Below are the records; restate word for word the lines from the first through the one containing "Task: estimate the r²SCAN", and only those.

━━ GIVEN RECORDS ━━

First-principles data

Q: What does HSE06+SOC give for Co1 P1 Sb1 [P21/c]?
A: The undoped thermopower S at 300 K with relaxation time inversely proportional to the DOS is 330 μV/K, the undoped thermopower S at 600 K with relaxation time inversely proportional to the DOS is 223 μV/K and the undoped thermopower S at 900 K with relaxation time inversely proportional to the DOS is 178 μV/K.

Q: What does HSE06+SOC give for electrons in NaMgF3 [Pnma]?
A: The Seebeck coefficient α for a doping density of 1e+18/cm³ at 300 K is -415 μV/K, the Seebeck coefficient α for a doping density of 1e+19/cm³ at 300 K is -224 μV/K and the Seebeck coefficient α for a doping density of 1e+20/cm³ at 300 K is -74 μV/K.

Q: What does r2SCAN+U give for Cl1 Co1 O3 Sr2 [P21/m] (remark: without LO-TO splitting)?
A: The highest phonon wavenumber at q = 0 (without LO–TO splitting) is 620 1/cm.

Task: estimate the r²SCAN result for Ga1 La1 O8 P2 [P-3].
Answer: electron Fröhlich coupling constant 36.3, α_h 6.80 and mean energy of the longitudinal polar phonons 47 meV

Q: What does r2SCAN+rVV10 and r2SCAN give for W2MoTe4Se2 [P3m1]?
A: The frequency of the most intense IR-active phonon is 242 1/cm, the integrated molar absorption coefficient of the strongest IR band is 287 km/mol, the total integrated IR intensity is 452 km/mol and the largest ω_LO among the polar modes is 296 1/cm.

Q: What does r²SCAN give for B2 Ba1 O6 Si1 [R-3] (absolute temperature 300 K)?
A: The ω at 50% κ_ph accumulation (100 nm grains) is 179 1/cm and the ω at 90% κ_ph accumulation (100 nm grains) is 445 1/cm.

Q: What does r2SCAN+U give for Ca2 Mo3 O8 [P-1] (absolute temperature 300 K)?
A: The median mean free path of heat-carrying phonons is 38 nm, the median group speed of heat-conducting phonon modes is 3.1 km s⁻¹ and the τ_median of heat-conducting phonons is 11 ps.

Task: estimate the HSE06 result for Mg1 N1 O1 Sc1 [P4/mmm].
Answer: ion-clamped dielectric constant 5.44, refractive index n 2.33, n_max − n_min 0.354, reflectance in the transparent region below the gap 0.160 and electronic polarizability α_e 6.02 Å³ per formula unit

━━━

■ **RESPONSE TO THE TASK**
First-principles data

Q: What does HSE06+SOC give for Co1 P1 Sb1 [P21/c]?
A: The undoped thermopower S at 300 K with relaxation time inversely proportional to the DOS is 330 μV/K, the undoped thermopower S at 600 K with relaxation time inversely proportional to the DOS is 223 μV/K and the undoped thermopower S at 900 K with relaxation time inversely proportional to the DOS is 178 μV/K.

Q: What does HSE06+SOC give for electrons in NaMgF3 [Pnma]?
A: The Seebeck coefficient α for a doping density of 1e+18/cm³ at 300 K is -415 μV/K, the Seebeck coefficient α for a doping density of 1e+19/cm³ at 300 K is -224 μV/K and the Seebeck coefficient α for a doping density of 1e+20/cm³ at 300 K is -74 μV/K.

Q: What does r2SCAN+U give for Cl1 Co1 O3 Sr2 [P21/m] (remark: without LO-TO splitting)?
A: The highest phonon wavenumber at q = 0 (without LO–TO splitting) is 620 1/cm.

Task: estimate the r²SCAN result for Ga1 La1 O8 P2 [P-3].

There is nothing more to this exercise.